• [Exercise]:
Set down the complete data exactly as it appears below.

• [Supplied material]:
DFT results

formula & symmetry & functional & transport spin polarisation P$_t$ (negative for minority spin) [%] & RMS Fermi velocity v$_F$,rms [10⁵ m/s] & smallest principal plasma frequency [eV] & electron mean free path–resistivity product λρ_0 [10⁻¹⁶ Ω m²] & (ρλ)_min (best transport axis) [10⁻¹⁶ Ω m²] & resistivity scaling figure of merit ρ$_0$ × λ (worst axis) [10⁻¹⁶ Ω m²] \\
\hline
TiAuCd3 & P4/nmm & r2SCAN+rVV10 & 0.0 & 7.54 & 3.54 & 14.4 & 12.1 & 23.4 \\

• [Task response]:
DFT results

formula & symmetry & functional & transport spin polarisation P$_t$ (negative for minority spin) [%] & RMS Fermi velocity v$_F$,rms [10⁵ m/s] & smallest principal plasma frequency [eV] & electron mean free path–resistivity product λρ_0 [10⁻¹⁶ Ω m²] & (ρλ)_min (best transport axis) [10⁻¹⁶ Ω m²] & resistivity scaling figure of merit ρ$_0$ × λ (worst axis) [10⁻¹⁶ Ω m²] \\
\hline
TiAuCd3 & P4/nmm & r2SCAN+rVV10 & 0.0 & 7.54 & 3.54 & 14.4 & 12.1 & 23.4 \\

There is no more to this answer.